Repeat the lines of the data that follow, please, starting at the first and stopping after the one with "zinc-blende Ge0.5Si0.5 [F-43m, no.".

[Recorded data]
====================

Mg and Ti co-doped wurtzite Al0.67Sc0.33N (4.17% and 4.17% of cation sites, respectively), stress-free, one quasi-random Al28Sc16Ti2Mg2N48 cell / r2SCAN+rVV10 / unit-cell volume per cation site: 23.31 Å³ / ratio of lattice constants c/a: 1.517 / mean wurtzite internal parameter u: 0.3976
4H-SiC [P63mc], W on Si's site, on the quasi-cubic site of Si, net spin 0 μB at charge +2 and 1 μB at charge +1 / DD-r2SCAN (remark: such values missed their lab check) / free-to-bound emission linewidth at 0 K (electron capture in charge state +2): 0.39 eV / emission linewidth at 0 K for hole capture by the +1 charge state: 0.39 eV
gas-phase reaction In(OH) → In + OH / PBE0-D3(BJ) (remark: not checked against measurements; spin-orbit coupling is treated only roughly) / BDE at 298 K: 379.3 kJ/mol / reaction entropy ΔSr (298 K, 1 bar): 102 J/(mol K)
zinc-blende Ge0.5Si0.5 [F-43m, no. 216], point defect Fe_Si / r2SCAN (remark: this charge state isn't settled) / closest iron–germanium distance, charge state -1: 2.35 Å / Fe off-site displacement, q = -1: 0.02 Å / closest iron–germanium distance, charge state -2: 2.34 Å / Fe off-site displacement, q = -2: 0.09 Å
the reaction (CH3)2NNH2* + O* → CH3N(CH2)NH2* + OH* on Ru(0001) / harmonic transition-state theory on rev-vdW-DF2 (remark: this method missed its lab check on barriers) / lg(kf/s⁻¹) at 200 °C, site-normalised, unit coverages: -0.7 / lg(kf/s⁻¹) at 300 °C, site-normalised, unit coverages: 1.6 / lg(kf/s⁻¹) at 400 °C, site-normalised, unit coverages: 3.2 / log10 of the reverse reaction rate per site in s⁻¹ at unit coverages and 300 °C: 3.3
Si(100)-(2×1), with one Cl on each dimer atom, recoil ejection of Cl from the surface, kick along the outward normal to the Cl atom, which has 1 Cl-Si bond to the surface and is outermost, 1.18 nm² cell at 0 K / HSE06 on r2SCAN geometries (remark: the same calculation in r2SCAN missed its lab check on differences between elements' cohesive energies) / unrelaxed removal energy of neutral Cl (all atoms fixed): 4.06 eV
amorphous InGaZnO_x (In/Ga/Zn molar ratio 10/1/1), O atom (neighbours Zn at 1.93 Å (which has 4 O), In at 2.05 Å (5 O), In at 2.08 Å (6 O)), defect-free, quenched sample 1, 1 eV broadening, energy scale calibrated to ZnO's measured peak / r2SCAN with half a core hole (remark: not checked against measurements; a learned potential made the glass) / cross section at the 1st of 3 maxima in the O K-edge NEXAFS spectrum: 1.04 Mb / O K-edge XAS intensity at the top of peak 2 of 3 (as a cross section): 0.77 Mb / oxygen K-edge X-ray absorption cross section at peak 3 of 3: 0.94 Mb
w-ZnO:Mg with Mg at 33.3% of cation sites, (0001) film at 0% biaxial strain, one quasi-random Zn32Mg16O48 cell, single domain / r2SCAN (remark: not checked against measurements) / stiffness tensor element c11: 207 GPa / stiffness tensor element c12: 119 GPa / stiffness tensor element c13: 106 GPa / stiffness tensor element c33: 197 GPa / stiffness tensor element c44: 44 GPa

====================

§ **Task response**
Mg and Ti co-doped wurtzite Al0.67Sc0.33N (4.17% and 4.17% of cation sites, respectively), stress-free, one quasi-random Al28Sc16Ti2Mg2N48 cell / r2SCAN+rVV10 / unit-cell volume per cation site: 23.31 Å³ / ratio of lattice constants c/a: 1.517 / mean wurtzite internal parameter u: 0.3976
4H-SiC [P63mc], W on Si's site, on the quasi-cubic site of Si, net spin 0 μB at charge +2 and 1 μB at charge +1 / DD-r2SCAN (remark: such values missed their lab check) / free-to-bound emission linewidth at 0 K (electron capture in charge state +2): 0.39 eV / emission linewidth at 0 K for hole capture by the +1 charge state: 0.39 eV
gas-phase reaction In(OH) → In + OH / PBE0-D3(BJ) (remark: not checked against measurements; spin-orbit coupling is treated only roughly) / BDE at 298 K: 379.3 kJ/mol / reaction entropy ΔSr (298 K, 1 bar): 102 J/(mol K)
zinc-blende Ge0.5Si0.5 [F-43m, no. 216], point defect Fe_Si / r2SCAN (remark: this charge state isn't settled) / closest iron–germanium distance, charge state -1: 2.35 Å / Fe off-site displacement, q = -1: 0.02 Å / closest iron–germanium distance, charge state -2: 2.34 Å / Fe off-site displacement, q = -2: 0.09 Å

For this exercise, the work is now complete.